◆ **Work required**
Find every line in the records that holds the string "zinc". Copy each one.

Collected data entries:
Simulation summary

| compound | space group | case | theory | electron effective mass [electron masses] |
|---|---|---|---|---|
| rhombohedral ordered PbTe0.5Se0.5 | R-3m | - | HSE06 with spin-orbit coupling where it matters, over all directions | 0.06 |
| orthorhombic Ga2SrAs2O7 | Pnma | carriers: electrons | HSE06 with spin-orbit coupling where it matters, over all directions | 1.32 |
| orthorhombic ordered Mg0.5Zn0.5S | Pna2_1 | - | HSE06 with spin-orbit coupling where it matters, over all directions | 0.25 |
| spinel zinc gallate | Fd-3m | - | HSE06 with spin-orbit coupling where it matters, over all directions | 0.28 |
| α-quartz-type gallium orthoarsenate | P3_121 | - | HSE06 with spin-orbit coupling where it matters, over all directions | 0.44 |
| InAlTe3 | Cc | - | HSE06 with spin-orbit coupling where it matters, over all directions | 0.31 |
| monoclinic BaB2S4 | Cc | - | HSE06 with spin-orbit coupling where it matters, over all directions | 1.33 |
| Ca6Sn2O | Fm-3m | - | HSE06 with spin-orbit coupling where it matters, over all directions | 0.19 |
| rhombohedral ordered ZnSe0.8S0.2 | R3m | - | HSE06 with spin-orbit coupling where it matters, over all directions | 0.16 |
| orthorhombic Ga2InN3 | Cmc2_1 | - | HSE06 with spin-orbit coupling where it matters, over all directions | 0.17 |
| chalcopyrite zinc germanium arsenide | - | - | HSE06 with spin-orbit coupling where it matters, over all directions | 0.06 |
| InGaN2 | I-42d | - | HSE06 with spin-orbit coupling where it matters, over all directions | 0.13 |
| triclinic Sn5O10P2 | P-1 | - | HSE06 with spin-orbit coupling where it matters, over all directions | 0.87 |
| zinc silicate phase IV | - | - | HSE06 with spin-orbit coupling where it matters, over all directions | 0.38 |
| monoclinic Ga2MgGeO6 | P2_1/c | carriers: electrons | HSE06 with spin-orbit coupling where it matters, over all directions | 0.33 |
| rock-salt MgSe | Fm-3m | - | HSE06 with spin-orbit coupling where it matters, over all directions | 0.29 |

◆ **Solution for this problem**
| spinel zinc gallate | Fd-3m | - | HSE06 with spin-orbit coupling where it matters, over all directions | 0.28 |
| chalcopyrite zinc germanium arsenide | - | - | HSE06 with spin-orbit coupling where it matters, over all directions | 0.06 |
| zinc silicate phase IV | - | - | HSE06 with spin-orbit coupling where it matters, over all directions | 0.38 |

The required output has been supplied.